WHAT TO PRODUCE:
After locating the line that contains "RuSi(100)/InSb(100) heterojunction, lattice" in the records below, write out exactly that line and each line after it through the one that contains "BaSnO$_3$) 1.50 eV", and nothing else.

RECORDED DATA:
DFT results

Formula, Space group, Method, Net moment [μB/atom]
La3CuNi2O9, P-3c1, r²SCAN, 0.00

* * *

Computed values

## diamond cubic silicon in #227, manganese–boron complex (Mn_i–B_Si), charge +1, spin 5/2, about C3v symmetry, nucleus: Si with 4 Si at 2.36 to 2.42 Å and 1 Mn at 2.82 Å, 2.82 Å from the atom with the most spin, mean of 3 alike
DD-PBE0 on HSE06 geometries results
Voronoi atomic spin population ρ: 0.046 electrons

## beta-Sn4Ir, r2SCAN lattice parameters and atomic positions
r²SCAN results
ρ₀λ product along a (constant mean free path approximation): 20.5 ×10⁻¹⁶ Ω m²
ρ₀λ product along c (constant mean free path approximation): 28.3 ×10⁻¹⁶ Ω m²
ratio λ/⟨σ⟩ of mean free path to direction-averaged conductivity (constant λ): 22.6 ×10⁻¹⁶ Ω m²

---

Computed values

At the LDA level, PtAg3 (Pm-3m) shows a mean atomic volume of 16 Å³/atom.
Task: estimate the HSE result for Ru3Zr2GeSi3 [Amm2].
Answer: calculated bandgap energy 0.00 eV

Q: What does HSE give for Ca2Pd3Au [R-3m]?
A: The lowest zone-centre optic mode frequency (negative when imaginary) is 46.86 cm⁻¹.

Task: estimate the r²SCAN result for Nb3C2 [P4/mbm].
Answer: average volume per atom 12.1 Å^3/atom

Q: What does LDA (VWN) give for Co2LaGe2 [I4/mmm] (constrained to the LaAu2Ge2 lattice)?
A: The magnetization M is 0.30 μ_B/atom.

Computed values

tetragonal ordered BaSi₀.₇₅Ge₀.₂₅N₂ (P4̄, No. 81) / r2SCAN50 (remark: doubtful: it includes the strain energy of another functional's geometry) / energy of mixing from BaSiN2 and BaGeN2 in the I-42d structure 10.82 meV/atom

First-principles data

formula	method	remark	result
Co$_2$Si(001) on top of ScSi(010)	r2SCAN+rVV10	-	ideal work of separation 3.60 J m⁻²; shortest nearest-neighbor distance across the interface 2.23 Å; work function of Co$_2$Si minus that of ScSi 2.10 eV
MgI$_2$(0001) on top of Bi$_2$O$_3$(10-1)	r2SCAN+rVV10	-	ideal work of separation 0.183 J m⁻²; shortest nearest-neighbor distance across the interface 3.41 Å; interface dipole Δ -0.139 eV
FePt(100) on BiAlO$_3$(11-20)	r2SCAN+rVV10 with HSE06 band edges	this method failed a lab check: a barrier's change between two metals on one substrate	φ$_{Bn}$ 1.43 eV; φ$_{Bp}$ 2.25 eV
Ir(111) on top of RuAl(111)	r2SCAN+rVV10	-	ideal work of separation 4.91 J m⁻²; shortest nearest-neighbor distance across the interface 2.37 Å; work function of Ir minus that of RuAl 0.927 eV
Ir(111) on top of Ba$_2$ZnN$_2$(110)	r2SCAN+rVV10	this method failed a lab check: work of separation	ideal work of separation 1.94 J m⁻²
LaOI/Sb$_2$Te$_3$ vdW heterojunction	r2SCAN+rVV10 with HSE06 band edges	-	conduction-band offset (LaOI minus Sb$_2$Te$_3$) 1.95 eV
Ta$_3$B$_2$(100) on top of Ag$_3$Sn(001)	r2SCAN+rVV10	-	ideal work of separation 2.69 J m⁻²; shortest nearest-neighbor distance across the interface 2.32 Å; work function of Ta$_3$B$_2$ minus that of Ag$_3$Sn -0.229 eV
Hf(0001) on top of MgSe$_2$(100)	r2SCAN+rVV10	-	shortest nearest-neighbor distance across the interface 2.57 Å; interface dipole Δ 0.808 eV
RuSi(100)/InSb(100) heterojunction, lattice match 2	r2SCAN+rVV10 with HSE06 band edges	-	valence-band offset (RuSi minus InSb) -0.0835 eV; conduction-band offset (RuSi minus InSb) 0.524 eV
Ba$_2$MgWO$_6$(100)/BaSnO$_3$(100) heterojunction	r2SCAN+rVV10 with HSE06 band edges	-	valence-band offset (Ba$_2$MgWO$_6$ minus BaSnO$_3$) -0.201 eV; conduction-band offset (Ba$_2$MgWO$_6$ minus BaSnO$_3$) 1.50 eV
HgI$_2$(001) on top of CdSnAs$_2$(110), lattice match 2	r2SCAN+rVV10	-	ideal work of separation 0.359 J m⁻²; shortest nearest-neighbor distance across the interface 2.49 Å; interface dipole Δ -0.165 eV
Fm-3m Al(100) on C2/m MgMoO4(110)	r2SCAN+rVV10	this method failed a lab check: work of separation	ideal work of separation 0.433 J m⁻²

TASK SOLUTION:
RuSi(100)/InSb(100) heterojunction, lattice match 2	r2SCAN+rVV10 with HSE06 band edges	-	valence-band offset (RuSi minus InSb) -0.0835 eV; conduction-band offset (RuSi minus InSb) 0.524 eV
Ba$_2$MgWO$_6$(100)/BaSnO$_3$(100) heterojunction	r2SCAN+rVV10 with HSE06 band edges	-	valence-band offset (Ba$_2$MgWO$_6$ minus BaSnO$_3$) -0.201 eV; conduction-band offset (Ba$_2$MgWO$_6$ minus BaSnO$_3$) 1.50 eV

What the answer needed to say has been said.